→ Your objective: Count how many lines below include the string "free", and give that number without anything else.

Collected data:
____

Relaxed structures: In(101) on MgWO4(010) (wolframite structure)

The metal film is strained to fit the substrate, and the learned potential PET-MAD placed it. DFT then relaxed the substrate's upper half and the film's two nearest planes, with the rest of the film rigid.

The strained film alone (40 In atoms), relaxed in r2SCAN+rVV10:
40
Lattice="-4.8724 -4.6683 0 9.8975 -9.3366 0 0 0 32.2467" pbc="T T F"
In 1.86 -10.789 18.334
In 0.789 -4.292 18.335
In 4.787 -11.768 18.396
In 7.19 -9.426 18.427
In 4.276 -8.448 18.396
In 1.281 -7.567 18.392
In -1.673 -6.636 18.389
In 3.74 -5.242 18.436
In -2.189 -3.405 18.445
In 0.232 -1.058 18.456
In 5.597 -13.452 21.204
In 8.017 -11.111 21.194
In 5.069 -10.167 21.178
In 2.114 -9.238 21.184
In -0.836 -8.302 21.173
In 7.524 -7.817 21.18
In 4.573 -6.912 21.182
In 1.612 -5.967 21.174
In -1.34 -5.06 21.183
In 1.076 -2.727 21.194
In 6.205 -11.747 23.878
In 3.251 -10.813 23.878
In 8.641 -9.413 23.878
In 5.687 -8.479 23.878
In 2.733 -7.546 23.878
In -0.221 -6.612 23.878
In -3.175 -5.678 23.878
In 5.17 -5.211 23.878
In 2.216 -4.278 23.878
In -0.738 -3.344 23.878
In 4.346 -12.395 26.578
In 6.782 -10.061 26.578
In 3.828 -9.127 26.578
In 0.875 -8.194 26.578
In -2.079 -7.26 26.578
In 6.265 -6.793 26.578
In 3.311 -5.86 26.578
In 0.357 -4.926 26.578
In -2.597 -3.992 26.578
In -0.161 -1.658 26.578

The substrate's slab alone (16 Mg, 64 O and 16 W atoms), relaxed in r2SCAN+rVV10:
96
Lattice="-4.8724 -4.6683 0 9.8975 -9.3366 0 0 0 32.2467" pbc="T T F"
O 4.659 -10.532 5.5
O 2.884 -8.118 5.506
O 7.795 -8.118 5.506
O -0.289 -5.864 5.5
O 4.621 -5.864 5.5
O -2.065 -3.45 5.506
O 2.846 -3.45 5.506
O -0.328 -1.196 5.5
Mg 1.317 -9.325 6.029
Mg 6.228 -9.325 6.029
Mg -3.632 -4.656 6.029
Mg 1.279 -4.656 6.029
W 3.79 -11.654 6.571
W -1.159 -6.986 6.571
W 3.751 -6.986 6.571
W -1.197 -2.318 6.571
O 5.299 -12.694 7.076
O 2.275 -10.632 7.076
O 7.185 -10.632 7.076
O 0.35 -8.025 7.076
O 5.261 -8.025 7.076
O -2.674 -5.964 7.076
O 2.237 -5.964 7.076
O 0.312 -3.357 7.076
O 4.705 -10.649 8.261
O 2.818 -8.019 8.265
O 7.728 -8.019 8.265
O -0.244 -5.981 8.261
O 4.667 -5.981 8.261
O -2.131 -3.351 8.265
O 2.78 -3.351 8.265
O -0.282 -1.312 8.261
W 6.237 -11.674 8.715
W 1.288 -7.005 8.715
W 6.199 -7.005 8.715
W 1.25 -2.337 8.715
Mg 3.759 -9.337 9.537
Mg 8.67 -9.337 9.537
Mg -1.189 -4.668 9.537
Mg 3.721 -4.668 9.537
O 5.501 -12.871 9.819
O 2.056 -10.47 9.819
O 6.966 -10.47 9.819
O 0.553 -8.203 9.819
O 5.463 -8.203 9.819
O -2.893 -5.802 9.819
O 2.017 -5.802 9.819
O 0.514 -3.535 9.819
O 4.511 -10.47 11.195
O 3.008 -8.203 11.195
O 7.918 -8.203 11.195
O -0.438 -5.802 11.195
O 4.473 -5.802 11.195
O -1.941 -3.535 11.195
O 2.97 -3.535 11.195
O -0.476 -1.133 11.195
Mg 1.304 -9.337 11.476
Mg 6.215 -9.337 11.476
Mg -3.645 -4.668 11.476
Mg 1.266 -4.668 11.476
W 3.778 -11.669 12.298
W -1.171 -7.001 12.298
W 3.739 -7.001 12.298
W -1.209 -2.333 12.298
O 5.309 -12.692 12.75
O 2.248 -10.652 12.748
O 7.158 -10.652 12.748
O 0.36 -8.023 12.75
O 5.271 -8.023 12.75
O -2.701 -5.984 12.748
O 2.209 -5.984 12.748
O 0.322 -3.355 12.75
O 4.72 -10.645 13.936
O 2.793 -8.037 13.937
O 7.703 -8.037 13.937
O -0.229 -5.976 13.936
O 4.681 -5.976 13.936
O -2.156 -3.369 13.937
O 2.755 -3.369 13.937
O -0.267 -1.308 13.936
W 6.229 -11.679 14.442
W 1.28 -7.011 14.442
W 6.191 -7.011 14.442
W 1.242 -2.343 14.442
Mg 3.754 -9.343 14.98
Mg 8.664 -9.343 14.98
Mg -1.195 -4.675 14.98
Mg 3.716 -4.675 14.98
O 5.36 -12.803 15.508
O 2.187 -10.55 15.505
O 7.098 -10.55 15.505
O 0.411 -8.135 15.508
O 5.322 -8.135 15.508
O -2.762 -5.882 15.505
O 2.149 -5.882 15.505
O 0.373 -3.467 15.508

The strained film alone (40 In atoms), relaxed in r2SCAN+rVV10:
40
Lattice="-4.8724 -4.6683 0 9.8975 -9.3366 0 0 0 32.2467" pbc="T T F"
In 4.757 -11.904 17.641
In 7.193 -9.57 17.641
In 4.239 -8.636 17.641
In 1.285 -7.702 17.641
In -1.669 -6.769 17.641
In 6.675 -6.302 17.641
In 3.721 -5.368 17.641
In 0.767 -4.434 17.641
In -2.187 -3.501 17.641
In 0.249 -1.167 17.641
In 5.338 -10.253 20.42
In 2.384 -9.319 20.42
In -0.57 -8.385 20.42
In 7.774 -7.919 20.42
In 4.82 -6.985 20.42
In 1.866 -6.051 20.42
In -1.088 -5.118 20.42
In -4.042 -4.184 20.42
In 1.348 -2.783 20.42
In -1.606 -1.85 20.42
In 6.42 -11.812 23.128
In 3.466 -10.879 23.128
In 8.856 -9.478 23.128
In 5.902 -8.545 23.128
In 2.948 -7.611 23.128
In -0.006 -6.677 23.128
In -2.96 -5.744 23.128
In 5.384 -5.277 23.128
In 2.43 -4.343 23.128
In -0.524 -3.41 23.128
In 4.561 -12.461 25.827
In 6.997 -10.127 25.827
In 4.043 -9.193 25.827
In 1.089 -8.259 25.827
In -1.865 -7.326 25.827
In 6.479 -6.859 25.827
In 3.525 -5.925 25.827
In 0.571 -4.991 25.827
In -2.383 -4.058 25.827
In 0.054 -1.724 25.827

____

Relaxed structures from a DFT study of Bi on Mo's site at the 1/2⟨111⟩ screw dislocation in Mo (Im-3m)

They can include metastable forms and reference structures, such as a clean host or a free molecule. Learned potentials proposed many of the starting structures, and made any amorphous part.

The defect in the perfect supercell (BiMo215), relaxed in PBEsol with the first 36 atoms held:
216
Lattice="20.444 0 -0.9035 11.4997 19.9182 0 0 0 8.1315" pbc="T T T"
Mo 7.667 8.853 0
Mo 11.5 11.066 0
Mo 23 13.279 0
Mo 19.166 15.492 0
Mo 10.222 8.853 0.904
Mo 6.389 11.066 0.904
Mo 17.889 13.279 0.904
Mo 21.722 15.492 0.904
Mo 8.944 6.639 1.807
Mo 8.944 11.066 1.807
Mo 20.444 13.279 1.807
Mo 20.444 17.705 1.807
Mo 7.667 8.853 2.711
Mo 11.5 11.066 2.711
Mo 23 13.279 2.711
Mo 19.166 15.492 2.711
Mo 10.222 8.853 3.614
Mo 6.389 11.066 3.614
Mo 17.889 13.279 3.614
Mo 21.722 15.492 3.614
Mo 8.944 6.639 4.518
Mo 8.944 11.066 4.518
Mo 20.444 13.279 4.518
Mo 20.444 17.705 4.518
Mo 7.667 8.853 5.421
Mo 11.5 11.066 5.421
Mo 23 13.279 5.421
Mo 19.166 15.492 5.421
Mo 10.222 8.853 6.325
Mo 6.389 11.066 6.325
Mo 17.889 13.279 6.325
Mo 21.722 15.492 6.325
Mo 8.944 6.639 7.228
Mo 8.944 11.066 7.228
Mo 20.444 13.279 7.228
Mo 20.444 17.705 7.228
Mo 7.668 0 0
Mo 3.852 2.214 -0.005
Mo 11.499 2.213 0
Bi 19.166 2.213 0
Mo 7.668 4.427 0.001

____

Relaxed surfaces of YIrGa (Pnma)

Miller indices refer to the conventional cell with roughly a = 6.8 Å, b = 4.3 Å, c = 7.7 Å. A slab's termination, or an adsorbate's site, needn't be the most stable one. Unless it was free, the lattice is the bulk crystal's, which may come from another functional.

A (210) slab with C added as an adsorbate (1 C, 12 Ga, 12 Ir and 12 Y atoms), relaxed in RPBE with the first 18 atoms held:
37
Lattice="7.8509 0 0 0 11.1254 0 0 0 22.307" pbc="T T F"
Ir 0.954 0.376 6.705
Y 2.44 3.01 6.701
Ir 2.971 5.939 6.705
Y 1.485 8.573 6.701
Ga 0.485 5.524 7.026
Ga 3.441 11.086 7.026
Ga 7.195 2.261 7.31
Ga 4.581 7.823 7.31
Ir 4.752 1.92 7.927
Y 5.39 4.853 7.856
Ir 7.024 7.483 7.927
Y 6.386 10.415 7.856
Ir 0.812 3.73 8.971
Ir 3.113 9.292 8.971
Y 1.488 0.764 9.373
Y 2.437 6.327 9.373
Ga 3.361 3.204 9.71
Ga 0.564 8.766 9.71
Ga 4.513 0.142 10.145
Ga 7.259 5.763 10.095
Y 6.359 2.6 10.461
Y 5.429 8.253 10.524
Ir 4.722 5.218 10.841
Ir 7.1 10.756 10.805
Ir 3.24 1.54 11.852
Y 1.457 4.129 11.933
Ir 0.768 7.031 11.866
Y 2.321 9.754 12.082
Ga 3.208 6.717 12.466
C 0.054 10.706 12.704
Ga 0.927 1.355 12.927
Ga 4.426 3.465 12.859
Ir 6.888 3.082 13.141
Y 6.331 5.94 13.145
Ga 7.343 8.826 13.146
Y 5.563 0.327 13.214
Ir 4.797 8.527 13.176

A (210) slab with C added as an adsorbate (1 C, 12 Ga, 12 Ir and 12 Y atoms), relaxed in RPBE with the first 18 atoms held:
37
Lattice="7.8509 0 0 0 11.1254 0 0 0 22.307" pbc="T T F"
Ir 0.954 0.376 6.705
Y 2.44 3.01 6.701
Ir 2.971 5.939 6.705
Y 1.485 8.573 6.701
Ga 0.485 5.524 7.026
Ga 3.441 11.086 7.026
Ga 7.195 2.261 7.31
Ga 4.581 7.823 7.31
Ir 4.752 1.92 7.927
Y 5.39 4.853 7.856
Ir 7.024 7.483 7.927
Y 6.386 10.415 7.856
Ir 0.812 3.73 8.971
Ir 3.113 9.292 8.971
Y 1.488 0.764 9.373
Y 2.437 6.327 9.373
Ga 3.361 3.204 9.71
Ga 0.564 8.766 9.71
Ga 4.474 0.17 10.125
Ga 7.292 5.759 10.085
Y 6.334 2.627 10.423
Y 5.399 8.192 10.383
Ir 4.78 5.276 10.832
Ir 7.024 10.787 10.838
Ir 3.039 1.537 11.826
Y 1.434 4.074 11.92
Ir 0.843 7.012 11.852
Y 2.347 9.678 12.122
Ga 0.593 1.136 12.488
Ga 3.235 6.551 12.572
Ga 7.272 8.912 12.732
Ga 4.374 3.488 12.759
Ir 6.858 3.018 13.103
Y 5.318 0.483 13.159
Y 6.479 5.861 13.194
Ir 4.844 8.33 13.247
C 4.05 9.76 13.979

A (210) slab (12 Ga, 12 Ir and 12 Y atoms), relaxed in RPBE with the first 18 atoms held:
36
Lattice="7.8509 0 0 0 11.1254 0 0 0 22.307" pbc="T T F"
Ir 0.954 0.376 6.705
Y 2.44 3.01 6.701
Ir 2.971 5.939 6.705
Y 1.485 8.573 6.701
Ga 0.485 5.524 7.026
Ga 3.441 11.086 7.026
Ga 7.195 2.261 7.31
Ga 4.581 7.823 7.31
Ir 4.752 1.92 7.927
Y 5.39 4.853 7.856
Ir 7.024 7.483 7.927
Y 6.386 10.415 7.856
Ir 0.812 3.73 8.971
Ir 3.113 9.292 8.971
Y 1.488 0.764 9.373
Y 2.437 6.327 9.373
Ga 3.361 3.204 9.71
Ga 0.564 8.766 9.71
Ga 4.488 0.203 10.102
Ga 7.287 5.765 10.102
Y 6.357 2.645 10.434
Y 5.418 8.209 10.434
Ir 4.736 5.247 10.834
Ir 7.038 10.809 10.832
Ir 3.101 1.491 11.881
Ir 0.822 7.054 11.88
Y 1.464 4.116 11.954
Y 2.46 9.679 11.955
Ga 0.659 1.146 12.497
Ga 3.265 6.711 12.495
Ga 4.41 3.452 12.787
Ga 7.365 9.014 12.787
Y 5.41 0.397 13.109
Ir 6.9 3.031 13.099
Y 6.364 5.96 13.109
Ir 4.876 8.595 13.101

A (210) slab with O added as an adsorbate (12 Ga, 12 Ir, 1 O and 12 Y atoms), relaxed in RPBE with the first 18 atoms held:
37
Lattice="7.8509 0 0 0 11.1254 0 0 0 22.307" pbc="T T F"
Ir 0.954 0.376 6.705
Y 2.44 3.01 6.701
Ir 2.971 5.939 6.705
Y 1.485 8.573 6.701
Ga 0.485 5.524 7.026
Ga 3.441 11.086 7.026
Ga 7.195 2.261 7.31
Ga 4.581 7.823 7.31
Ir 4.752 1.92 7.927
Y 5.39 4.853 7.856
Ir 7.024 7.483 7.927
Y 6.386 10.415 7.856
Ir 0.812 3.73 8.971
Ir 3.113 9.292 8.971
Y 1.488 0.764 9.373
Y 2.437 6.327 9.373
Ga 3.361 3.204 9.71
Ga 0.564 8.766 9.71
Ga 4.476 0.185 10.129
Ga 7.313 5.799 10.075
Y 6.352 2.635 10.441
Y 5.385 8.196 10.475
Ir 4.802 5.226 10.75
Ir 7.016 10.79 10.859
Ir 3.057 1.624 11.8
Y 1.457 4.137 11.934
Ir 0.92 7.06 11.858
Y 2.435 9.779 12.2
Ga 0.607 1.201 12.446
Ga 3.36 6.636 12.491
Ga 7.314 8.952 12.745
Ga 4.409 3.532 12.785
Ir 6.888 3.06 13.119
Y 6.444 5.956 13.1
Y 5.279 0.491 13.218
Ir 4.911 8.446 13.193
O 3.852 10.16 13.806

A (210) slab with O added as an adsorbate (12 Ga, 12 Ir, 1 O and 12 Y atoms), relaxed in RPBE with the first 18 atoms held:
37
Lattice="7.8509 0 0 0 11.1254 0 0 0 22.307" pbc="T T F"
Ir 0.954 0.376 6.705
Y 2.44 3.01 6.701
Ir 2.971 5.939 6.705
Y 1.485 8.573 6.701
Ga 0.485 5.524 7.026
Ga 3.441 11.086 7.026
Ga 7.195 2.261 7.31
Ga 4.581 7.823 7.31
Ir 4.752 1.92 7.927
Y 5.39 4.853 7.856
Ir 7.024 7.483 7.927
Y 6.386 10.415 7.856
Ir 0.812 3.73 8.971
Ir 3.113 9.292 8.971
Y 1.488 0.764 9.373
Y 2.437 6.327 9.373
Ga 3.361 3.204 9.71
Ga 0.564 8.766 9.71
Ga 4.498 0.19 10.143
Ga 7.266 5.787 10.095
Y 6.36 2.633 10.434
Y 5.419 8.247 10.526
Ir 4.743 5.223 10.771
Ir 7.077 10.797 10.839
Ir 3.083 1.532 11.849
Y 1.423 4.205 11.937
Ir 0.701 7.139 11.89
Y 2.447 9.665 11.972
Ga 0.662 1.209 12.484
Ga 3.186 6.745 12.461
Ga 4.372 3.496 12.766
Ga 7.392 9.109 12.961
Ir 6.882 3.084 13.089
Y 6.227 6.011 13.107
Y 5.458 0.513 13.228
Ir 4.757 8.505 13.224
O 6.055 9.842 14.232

____

→ Exercise response: 2